● WHAT YOU SHOULD DO:
All lines holding the word "results" in the listing below need to be copied.

● SUPPLIED MATERIAL:
Estimates, from a fitted model

Columns: ML-estimated bandgap [electronvolts]; ML-estimated highest phonon frequency [cm-1]; ML-estimated point of fusion [K]; ML-estimated θ_D [kelvins]; ML-estimated enthalpy of formation ΔH_f [eV/atom]
Rb1.56Ni0.46Ti7.54O16 is 2.64 914 1774 530 -3.13
Rb0.8K0.2Bi3Se5 is 0.54 173 1010 150 -0.51
Hf3FeSe6 is 0.48 239 1659 230 -1.27
Rb0.03Cs0.97PbI3 is 1.86 112 760 100 -1.07
Cu6Rb3SbP4S16 is 2.29 567 917 260 -0.60
SnRb4Br8 is 2.90 199 744 120 -1.61
NdBaBS4 is 3.11 729 1465 260 -1.81
KHoTe2 is 2.36 152 1595 190 -1.58
V1.98As0.02PbO6 is 2.63 968 1164 330 -2.11
LaAuOSe0.25S0.75 is 2.04 493 1583 220 -2.11
As0.78P0.22 is 0.38 373 797 240 -0.01
CeYb0.53Ga0.47S3 is 1.55 360 1698 280 -2.01
Ba2Bi0.44As1.56Se5 is 1.26 274 1121 190 -1.15
Sr1.98Mg0.02CuWO6 is 2.40 856 1969 360 -2.53
Sr5CdGa6Se15 is 2.57 291 1233 220 -1.33
PrAs0.01P0.99Se3 (R-3) is 1.81 411 1249 210 -1.18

Output of a DFT surrogate for materials that may not exist (not simulated directly)

When monoclinic Ge3N12Sc4Si3 [C2/c] is calculated with ML-r²SCAN, averaged at 300 K, over all directions, the average hole effective mass is 1.86 mₑ.
When monoclinic C5H6HgCl3N3O2 [C2/c] is calculated with ML-r²SCAN+rVV10, the hole mass is 4.6 mₑ.
We ran ML-HSE06 with spin-orbit coupling where it matters, averaged at 300 K, over all directions on Li4Mg2GeSe2 [P21/c] and found that its avg. m_h* at the HSE06 level is 0.50 mₑ.
We ran ML-r²SCAN+rVV10, without spin-orbit coupling, averaged at 300 K, over all directions on monoclinic Ca3Ga2S5Se6Sr5 [P21/c] and found that its average hole effective mass is 1.04 mₑ.
We ran ML-r²SCAN+rVV10, without spin-orbit coupling, averaged at 300 K, over all directions on monoclinic C8H15NO6 [P21] and found that its average hole effective mass is 9.6 mₑ.
When monoclinic CMnNaO7PZn [P21] is calculated with ML-r²SCAN+U, the hole mass is 17.7 mₑ.
We ran ML-r²SCAN+rVV10 on orthorhombic MgPaSe3Tl [Cmcm] and found that its hole mass is 16.8 mₑ.
We ran ML-r²SCAN+rVV10 on trigonal Cl6InRbSn [P312] and found that its hole mass is 13.1 mₑ.
We ran ML-r²SCAN+rVV10 on triclinic C26H20Br2O4U4 [P-1] and found that its hole mass is 15.8 mₑ.
We ran ML-HSE06 with spin-orbit coupling where it matters, averaged at 300 K, over all directions on monoclinic CN2OZn2 [P21] (carriers: holes) and found that its avg. m_h* at the HSE06 level is 1.56 mₑ.
We ran ML-r2SCAN meta-GGA on rhombohedral BeO12W6 [R3] and found that its hole mass is 6.2 mₑ.
We ran ML-r²SCAN+rVV10 on ZrP2Se6 [P42/m] and found that its hole mass is 1.18 mₑ.
We ran ML-r2SCAN meta-GGA on Np3Tl2InGe3O18 [Imma] and found that its hole mass is 8.8 mₑ.
We ran ML-r²SCAN+U on tetragonal F6Na2Tc [P42/mnm] and found that its hole mass is 20.7 mₑ.
When Ce2ScCrP4O16 [P-1] is calculated with ML-r²SCAN+U, the hole mass is 41 mₑ.
We ran ML-r2SCAN meta-GGA on tetragonal niobium(V) oxynitride [I41md] and found that its hole mass is 0.94 mₑ.
We ran ML-r²SCAN+rVV10 on rhombohedral I2Mg2Te [R-3m] and found that its hole mass is 1.02 mₑ.
We ran ML-r²SCAN+rVV10 on trigonal BiCl6MgNa [P-31c] and found that its hole mass is 5.7 mₑ.
When tetragonal As5Ga12In8P10Sb5 [P-4m2] is calculated with ML-r²SCAN+rVV10, the hole mass is 0.319 mₑ.
We ran ML-r2SCAN meta-GGA on tetragonal Bi2Ga2MgS8Zn [I-4m2] and found that its hole mass is 1.12 mₑ.
When AlNbC2O6 [Pmn21] is calculated with ML-r2SCAN meta-GGA, the hole mass is 2.59 mₑ.
We ran ML-r²SCAN+U on monoclinic CuI4Ni [Pc] and found that its hole mass is 1.71 mₑ.
When monoclinic Ag2Br3H [Cc] is calculated with ML-r²SCAN+rVV10, the hole mass is 2.14 mₑ.
When trigonal Gd6H28Pb3C18Br14 [P-3m1] is calculated with ML-r²SCAN+rVV10, the hole mass is 1.87 mₑ.
We ran ML-r²SCAN+rVV10 on tetragonal AgLiLu2O4 [I-4m2] and found that its hole mass is 1.25 mₑ.
We ran ML-r²SCAN+rVV10 on monoclinic Cl5SiTl3 [P21] and found that its hole mass is 1.46 mₑ.
When monoclinic CdGePSb [Cc] is calculated with ML-r2SCAN meta-GGA, the hole mass is 0.226 mₑ.
We ran ML-r²SCAN+rVV10, without spin-orbit coupling, averaged at 300 K, over all directions on trigonal BaCa2Te3 [P-3m1] and found that its average hole effective mass is 0.59 mₑ.
When K6Si2O7 [P21/c] is calculated with ML-r²SCAN+rVV10, averaged at 300 K, the average hole effective mass is 13.7 mₑ.
When monoclinic CdFr2SSnTe3 [Cm] is calculated with ML-r²SCAN+rVV10, the hole mass is 0.89 mₑ.
When tetragonal Cd2Hg2MgTe5 [I-4m2] is calculated with ML-r²SCAN+rVV10, the hole mass is 0.61 mₑ.
When Cs2BiMoO4(PO4) [Ibca] is calculated with ML-r2SCAN meta-GGA, the hole mass is 2.70 mₑ.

{"formula": "MnS", "sg": "Pnma", "case": "(101) surface, from the bulk band edges", "xc": "ML-hybrid DFT (HSE06)", "ionization energy [eV]": 6.36}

Within ML-r2SCAN+U, Co₂O₆ScSn in R3, rhombohedral is found to have a hole effective mass of 5 mₑ.
Within ML-r²SCAN, Mn₂O₇Rb₂W₂ in P3̄m1, trigonal is found to have a hole effective mass of 4 mₑ.
Cl₇H₁₅N₆Ta₂ in Cmcm, orthorhombic was studied in ML-r2SCAN+rVV10, where its hole effective mass equals 4 mₑ.
GeSi₇ in P4̄3m, cubic was studied in ML-r2SCAN, without spin-orbit coupling, averaged at 300 K, over all directions, where its mean hole effective mass mh* equals 0.3 mₑ.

crystal	functional	remark	W_sep [J m⁻²]
bilayer PbF4	ML-r2SCAN+rVV10	this method failed a lab check	0.44
ThPdV5 homobilayer	ML-r2SCAN+rVV10	this method failed a lab check	0.41
TaSe2Br2 homobilayer	ML-r2SCAN+rVV10	this method failed a lab check	0.23
Sb2SSe2 homobilayer	ML-r2SCAN+rVV10	this method failed a lab check	0.30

formula	space group	case	functional	remark	result
DySI	R-3m	-	ML-r2SCAN+rVV10	-	bulk modulus 24 GPa
non-crystalline As4Te10Se86 (at.%)	-	-	ML-r2SCAN+rVV10	a learned potential made the glass	formation energy 0.1 eV/atom
amorphous As21Si23S56	-	-	an ML model of a learned potential	-	density 2.2 g/cm³
orthorhombic Co6 Ge10 Sr1 Y3	Ibam	-	ML-r2SCAN	-	formation energy -0.5 eV per atom
(100) monoclinic Be1 Mg1 Na2 P8 Zn3 surface	P21/m	-	ML-r2SCAN	-	ionization energy 3.6 eV
β-Al1.5In0.5O3–β-Al1.5Ga0.5O3 heterointerface, (−201) orientation, at the in-plane lattice constant of β-Ga2O3	-	-	an ML model of a dielectric-dependent hybrid+SOC	this method failed a lab check	hole barrier from the first layer into the second 0.3 eV
non-crystalline N55Te45 (at.%)	-	-	ML-r2SCAN	a learned potential made the glass	density 5.0 g/cm³
orthorhombic Ga1 Li1 Rb2 Sb2	Ibam	Ca_Rb	ML-r2SCAN with HSE06 band edges	further charges may be stable	transition level above valence band (+1/0) 1.0 eV
tetragonal Ga2 Te4 Zn1	I-4	Gd_Zn, under the most favorable growth conditions for the defect	ML-r2SCAN+rVV10 with HSE06 band edges	further charges may be stable	formation energy with Fermi level in mid gap 1.7 eV
(001) tetragonal Ba3 S5 Zr1 surface	P4/mmm	from the bulk band edges	ML-HSE06	-	ionization energy 4.6 eV
CaSiSeO6	P312	-	ML-r2SCAN	without LO-TO splitting	highest zone-center phonon 791 cm⁻¹
rhombohedral As1 Cd1 Tl1	R-3m	-	ML-r2SCAN	-	formation energy -0.1 eV per atom
monoclinic Li1 Mo1 O4 Tl1	Cm	-	ML-r2SCAN	-	predicted band gap 4.1 eV
monoclinic ordered Cs6Cd0.25Hg0.75Se4	C2/m	-	ML-r2SCAN+rVV10	without LO-TO splitting	highest zone-center phonon 190 cm⁻¹
tetragonal Ga1 Ir2 Mn1 Zn6	I4/mmm	-	ML-r2SCAN, quasi-harmonic to first order	-	mean linear thermal expansion at 300 K by r2SCAN 13 10⁻⁶/K
non-crystalline Ge17As50S33 (at.%)	-	-	ML-r2SCAN+rVV10	a learned potential made the glass	density 3.9 g/cm³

Neural-network predictions (not first-principles results)

[ML-DFT (r2SCAN)] Y2Pt4GeAs3 (space group P-4m2): plasma frequency = 3.92 eV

Compound & Space group & Case & Theory & Remark & Result \\
\hline
anti-PbCl2-type Cs$_{2}$Se & - & - & ML-r²SCAN and r²SCAN+rVV10 & - & static dielectric constant 9 \\
Li$_{4}$Ga$_{8}$SnSe$_{9}$S$_{6}$ & Imma & missing S atom, in the growth limit that most favours this defect & ML-r²SCAN with HSE06 band edges & further charges may be stable & ΔH$_{f}$ (E$_{F}$ = E$_{VBM}$ + E$_{g}$/2) 1.4 eV \\
Ag(Bi) alloy at 750 K & - & - & ML-DFT-r2SCAN & - & grain boundary segregation free energy -0.3 eV \\
MgZn$_{2}$O$_{3}$ & Imm2 & Ho on the Zn site, in the growth limit that most favours this defect & ML-r²SCAN with HSE06 band edges & further charges may be stable & ΔH$_{f}$ (E$_{F}$ = E$_{VBM}$ + E$_{g}$/2) 0.2 eV \\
Approximate values from a learned model for possibly hypothetical materials (not calculations):

## Fd-3m YNi2(110) on P42/mnm TiO2(100)
ML-r²SCAN+rVV10 with HSE06 band edges results
remark: this method failed a lab check
electron barrier: 0.42 eV

## InTe(100) on Sr$_2$TiO$_4$(001)
ML-r²SCAN+rVV10 with HSE06 band edges results
remark: this method failed a lab check
electron barrier: 1.15 eV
Learned estimates of DFT results for known or invented materials (not first-principles results)

Crystal, Space group, Functional, Bulk over shear modulus
BiLa12Ni5, #71, ML-r2SCAN, 3.3
Al7FeGa8Ge8Hf8, #119, ML-r2SCAN, 1.5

● SOLUTION TO THIS PROBLEM:
Neural-network predictions (not first-principles results)
ML-r²SCAN+rVV10 with HSE06 band edges results
ML-r²SCAN+rVV10 with HSE06 band edges results
Learned estimates of DFT results for known or invented materials (not first-principles results)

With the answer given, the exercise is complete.